## DIRECTIONS FOR THIS TASK
Of the lines in the data below, write out exactly those from the one holding "ω_max(Γ) 166 cm^-1" through the one holding "eV per atom", both included.
[[ RECORDS SUPPLIED, beginning ]]
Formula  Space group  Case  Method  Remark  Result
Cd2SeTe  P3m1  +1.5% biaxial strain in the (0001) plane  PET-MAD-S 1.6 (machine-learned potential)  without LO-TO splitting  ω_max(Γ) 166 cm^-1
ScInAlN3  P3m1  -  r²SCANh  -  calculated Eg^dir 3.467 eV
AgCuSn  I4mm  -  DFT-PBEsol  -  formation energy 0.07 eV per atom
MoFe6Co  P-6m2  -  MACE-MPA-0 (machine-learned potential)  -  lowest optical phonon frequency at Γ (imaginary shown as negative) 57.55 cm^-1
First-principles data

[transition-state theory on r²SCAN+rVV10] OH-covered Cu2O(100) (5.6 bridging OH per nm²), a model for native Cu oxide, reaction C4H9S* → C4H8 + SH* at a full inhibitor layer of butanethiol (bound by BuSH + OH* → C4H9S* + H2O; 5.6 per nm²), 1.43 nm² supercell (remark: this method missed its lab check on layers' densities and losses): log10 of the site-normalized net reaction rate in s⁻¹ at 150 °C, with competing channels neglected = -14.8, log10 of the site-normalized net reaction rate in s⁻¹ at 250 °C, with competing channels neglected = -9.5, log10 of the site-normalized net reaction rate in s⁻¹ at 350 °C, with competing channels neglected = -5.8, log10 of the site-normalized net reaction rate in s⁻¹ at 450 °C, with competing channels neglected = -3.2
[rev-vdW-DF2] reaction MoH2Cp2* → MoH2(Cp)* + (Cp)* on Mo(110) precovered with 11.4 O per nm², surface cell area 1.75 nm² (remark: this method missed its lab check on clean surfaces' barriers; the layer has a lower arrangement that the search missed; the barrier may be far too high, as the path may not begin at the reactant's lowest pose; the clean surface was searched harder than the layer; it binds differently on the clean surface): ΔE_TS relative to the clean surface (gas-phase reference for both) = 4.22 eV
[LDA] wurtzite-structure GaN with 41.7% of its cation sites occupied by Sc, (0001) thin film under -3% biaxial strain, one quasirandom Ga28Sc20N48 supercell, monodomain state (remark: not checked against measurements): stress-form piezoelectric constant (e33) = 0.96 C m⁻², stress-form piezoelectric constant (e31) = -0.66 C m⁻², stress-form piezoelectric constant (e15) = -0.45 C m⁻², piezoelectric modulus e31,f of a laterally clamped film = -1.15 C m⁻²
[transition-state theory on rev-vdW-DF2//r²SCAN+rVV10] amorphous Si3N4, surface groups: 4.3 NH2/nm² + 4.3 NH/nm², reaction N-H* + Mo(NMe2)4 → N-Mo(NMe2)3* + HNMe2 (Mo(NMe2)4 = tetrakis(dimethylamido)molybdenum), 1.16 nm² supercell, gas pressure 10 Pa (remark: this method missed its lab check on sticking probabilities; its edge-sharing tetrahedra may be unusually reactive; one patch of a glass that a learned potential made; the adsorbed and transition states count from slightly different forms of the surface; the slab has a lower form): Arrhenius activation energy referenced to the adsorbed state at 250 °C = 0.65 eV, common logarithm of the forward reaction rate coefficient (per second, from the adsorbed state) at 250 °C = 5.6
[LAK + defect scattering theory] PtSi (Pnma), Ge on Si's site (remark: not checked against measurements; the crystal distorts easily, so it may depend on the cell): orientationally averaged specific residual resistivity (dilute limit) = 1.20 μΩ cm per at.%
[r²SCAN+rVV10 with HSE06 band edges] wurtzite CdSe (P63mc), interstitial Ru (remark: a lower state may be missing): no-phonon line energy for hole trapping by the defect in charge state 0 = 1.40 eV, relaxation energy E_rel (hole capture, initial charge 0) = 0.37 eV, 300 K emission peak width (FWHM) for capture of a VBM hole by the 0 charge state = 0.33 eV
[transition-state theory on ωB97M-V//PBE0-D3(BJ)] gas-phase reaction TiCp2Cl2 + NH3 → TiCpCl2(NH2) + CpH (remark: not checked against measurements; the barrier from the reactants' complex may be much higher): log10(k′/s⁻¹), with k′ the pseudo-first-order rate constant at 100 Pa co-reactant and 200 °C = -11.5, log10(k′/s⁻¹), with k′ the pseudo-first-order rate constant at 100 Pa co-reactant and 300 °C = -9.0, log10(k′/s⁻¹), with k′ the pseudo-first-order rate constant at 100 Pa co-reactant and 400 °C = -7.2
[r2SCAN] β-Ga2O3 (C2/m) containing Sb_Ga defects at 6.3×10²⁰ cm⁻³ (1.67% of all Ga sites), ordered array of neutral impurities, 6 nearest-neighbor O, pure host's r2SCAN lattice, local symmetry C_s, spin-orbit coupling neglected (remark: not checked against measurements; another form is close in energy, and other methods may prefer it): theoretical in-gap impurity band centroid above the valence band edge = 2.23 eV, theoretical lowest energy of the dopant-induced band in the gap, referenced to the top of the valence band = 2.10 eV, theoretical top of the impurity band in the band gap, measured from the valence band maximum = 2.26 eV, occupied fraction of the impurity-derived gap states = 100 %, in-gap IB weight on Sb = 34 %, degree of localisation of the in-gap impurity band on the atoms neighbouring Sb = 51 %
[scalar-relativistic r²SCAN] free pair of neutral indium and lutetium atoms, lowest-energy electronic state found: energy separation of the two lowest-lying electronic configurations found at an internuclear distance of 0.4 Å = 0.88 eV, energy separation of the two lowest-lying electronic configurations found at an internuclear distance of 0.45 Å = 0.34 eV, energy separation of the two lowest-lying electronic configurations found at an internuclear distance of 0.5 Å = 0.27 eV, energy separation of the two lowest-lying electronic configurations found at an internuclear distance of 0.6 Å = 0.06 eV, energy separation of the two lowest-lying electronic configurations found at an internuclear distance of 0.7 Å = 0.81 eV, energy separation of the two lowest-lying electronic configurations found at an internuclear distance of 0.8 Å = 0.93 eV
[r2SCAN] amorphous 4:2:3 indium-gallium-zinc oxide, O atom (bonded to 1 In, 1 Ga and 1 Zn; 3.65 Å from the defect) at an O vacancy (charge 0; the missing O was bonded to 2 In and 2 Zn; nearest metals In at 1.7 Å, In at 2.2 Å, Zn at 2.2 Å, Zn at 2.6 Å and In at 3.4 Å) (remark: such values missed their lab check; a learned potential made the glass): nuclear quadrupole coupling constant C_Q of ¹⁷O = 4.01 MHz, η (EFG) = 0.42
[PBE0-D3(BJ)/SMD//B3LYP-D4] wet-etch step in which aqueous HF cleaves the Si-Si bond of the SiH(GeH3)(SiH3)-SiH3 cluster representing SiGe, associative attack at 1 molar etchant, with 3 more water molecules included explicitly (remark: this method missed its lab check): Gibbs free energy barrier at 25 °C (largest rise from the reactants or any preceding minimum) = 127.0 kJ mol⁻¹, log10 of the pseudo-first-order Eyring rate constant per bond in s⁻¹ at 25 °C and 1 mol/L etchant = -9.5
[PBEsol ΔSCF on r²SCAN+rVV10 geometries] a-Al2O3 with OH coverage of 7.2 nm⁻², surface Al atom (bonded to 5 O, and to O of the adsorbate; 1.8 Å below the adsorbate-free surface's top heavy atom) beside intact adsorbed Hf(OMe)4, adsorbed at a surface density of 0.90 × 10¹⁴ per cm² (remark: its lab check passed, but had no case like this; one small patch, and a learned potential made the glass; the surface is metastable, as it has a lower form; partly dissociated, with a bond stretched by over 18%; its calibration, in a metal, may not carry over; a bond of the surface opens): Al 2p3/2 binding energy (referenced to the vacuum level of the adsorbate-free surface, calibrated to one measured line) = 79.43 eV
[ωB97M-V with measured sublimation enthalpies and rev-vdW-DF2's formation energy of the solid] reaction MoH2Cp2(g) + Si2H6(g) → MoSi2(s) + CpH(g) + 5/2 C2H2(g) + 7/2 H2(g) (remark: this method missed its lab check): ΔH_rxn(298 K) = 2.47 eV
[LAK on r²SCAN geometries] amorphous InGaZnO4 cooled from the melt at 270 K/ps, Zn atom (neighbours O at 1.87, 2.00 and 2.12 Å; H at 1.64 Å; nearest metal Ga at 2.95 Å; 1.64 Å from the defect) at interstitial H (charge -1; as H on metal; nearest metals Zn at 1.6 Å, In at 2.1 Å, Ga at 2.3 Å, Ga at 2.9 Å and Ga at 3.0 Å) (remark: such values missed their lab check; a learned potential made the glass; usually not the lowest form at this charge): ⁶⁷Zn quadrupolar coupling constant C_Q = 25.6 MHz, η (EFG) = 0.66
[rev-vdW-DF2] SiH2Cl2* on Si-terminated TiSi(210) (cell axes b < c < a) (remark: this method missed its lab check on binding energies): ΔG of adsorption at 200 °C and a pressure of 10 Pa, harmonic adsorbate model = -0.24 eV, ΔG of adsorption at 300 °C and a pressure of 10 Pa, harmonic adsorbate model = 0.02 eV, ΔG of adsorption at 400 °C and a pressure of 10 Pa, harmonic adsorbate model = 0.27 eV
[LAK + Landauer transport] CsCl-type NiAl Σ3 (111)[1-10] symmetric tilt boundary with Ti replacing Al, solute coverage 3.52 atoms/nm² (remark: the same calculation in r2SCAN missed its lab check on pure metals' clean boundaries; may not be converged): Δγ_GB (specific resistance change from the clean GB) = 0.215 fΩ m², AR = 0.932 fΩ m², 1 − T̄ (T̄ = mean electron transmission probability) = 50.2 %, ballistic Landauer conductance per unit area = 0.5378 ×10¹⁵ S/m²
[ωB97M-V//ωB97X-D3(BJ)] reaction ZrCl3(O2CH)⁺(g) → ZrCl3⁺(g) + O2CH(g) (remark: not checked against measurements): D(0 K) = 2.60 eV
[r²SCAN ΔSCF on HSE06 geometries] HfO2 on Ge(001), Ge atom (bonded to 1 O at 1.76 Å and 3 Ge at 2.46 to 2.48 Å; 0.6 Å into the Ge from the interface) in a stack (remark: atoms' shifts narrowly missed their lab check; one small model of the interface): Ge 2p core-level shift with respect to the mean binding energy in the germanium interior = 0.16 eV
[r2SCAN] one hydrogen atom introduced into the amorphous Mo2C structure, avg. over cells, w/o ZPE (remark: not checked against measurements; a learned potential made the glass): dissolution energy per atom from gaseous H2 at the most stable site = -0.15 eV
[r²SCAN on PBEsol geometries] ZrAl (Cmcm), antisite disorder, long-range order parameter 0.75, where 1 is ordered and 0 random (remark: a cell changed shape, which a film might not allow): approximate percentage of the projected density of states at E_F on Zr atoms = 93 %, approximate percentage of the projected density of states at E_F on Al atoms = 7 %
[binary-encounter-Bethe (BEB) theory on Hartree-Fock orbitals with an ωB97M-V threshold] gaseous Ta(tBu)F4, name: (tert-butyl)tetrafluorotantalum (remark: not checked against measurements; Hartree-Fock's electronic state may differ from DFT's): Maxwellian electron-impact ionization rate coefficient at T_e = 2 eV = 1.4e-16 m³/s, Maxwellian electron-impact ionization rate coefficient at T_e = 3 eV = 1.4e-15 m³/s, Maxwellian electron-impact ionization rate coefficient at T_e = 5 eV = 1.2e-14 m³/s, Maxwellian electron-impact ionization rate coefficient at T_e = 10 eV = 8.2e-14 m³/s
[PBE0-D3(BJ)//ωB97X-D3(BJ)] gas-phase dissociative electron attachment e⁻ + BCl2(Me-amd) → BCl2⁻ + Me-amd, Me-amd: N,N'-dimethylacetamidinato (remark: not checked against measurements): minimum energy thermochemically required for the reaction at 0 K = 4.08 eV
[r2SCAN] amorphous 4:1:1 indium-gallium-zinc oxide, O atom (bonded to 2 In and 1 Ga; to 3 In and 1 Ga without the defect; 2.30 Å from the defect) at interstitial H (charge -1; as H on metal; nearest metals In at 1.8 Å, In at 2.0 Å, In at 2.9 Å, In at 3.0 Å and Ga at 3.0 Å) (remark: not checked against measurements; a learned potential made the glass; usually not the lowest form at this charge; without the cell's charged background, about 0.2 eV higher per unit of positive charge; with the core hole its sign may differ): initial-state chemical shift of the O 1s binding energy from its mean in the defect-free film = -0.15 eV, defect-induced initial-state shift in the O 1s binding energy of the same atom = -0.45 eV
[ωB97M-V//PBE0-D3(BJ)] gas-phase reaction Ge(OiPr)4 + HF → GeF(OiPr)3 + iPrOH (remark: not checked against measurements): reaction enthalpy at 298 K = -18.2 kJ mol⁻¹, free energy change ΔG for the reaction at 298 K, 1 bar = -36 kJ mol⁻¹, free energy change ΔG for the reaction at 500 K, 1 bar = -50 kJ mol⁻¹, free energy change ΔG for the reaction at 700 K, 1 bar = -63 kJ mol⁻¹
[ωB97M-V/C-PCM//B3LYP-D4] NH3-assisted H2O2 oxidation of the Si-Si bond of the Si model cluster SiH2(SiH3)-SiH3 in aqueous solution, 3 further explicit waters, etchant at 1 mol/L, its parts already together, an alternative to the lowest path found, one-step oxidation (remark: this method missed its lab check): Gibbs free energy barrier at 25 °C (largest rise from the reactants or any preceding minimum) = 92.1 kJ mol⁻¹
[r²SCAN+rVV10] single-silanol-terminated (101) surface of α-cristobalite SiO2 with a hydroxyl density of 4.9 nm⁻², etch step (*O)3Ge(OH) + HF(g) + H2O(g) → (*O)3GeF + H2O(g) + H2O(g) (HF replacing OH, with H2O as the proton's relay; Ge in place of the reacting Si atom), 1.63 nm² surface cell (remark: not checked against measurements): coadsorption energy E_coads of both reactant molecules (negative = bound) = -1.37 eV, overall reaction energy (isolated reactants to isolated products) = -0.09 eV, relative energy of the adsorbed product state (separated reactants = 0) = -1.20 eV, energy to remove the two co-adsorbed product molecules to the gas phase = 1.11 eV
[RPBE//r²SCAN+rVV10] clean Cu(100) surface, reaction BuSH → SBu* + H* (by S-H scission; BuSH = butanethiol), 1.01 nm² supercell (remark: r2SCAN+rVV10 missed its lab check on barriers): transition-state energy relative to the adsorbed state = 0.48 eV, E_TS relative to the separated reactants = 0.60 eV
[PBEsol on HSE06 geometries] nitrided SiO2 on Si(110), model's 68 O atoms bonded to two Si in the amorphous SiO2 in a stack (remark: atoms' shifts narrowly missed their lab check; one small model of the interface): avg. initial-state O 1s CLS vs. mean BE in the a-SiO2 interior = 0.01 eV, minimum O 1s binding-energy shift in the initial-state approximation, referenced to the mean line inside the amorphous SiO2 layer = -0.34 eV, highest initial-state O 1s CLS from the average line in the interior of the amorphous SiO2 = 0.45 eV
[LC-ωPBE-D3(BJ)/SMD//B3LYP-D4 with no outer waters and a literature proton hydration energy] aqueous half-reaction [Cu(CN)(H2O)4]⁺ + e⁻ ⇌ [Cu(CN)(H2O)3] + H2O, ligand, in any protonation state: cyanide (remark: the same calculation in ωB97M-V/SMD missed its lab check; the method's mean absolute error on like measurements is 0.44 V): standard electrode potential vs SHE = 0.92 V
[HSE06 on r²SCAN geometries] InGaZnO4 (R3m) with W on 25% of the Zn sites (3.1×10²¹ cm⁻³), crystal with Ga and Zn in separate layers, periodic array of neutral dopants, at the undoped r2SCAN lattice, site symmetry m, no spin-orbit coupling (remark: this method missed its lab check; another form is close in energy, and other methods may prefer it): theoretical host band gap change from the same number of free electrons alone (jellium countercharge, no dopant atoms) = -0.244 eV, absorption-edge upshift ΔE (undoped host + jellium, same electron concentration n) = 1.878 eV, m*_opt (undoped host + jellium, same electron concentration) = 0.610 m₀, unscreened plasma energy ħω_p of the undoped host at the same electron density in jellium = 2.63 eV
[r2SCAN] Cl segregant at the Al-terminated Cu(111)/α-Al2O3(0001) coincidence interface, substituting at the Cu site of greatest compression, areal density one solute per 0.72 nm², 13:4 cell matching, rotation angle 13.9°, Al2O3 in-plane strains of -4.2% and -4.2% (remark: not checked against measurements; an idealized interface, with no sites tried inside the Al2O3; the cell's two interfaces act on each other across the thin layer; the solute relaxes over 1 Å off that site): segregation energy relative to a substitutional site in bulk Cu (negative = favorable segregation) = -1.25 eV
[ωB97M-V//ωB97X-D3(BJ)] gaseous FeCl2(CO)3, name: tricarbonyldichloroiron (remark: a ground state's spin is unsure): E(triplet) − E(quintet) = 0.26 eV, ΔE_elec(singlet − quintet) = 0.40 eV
[[ RECORDS SUPPLIED, end ]]
## ANSWER SPACE
Cd2SeTe  P3m1  +1.5% biaxial strain in the (0001) plane  PET-MAD-S 1.6 (machine-learned potential)  without LO-TO splitting  ω_max(Γ) 166 cm^-1
ScInAlN3  P3m1  -  r²SCANh  -  calculated Eg^dir 3.467 eV
AgCuSn  I4mm  -  DFT-PBEsol  -  formation energy 0.07 eV per atom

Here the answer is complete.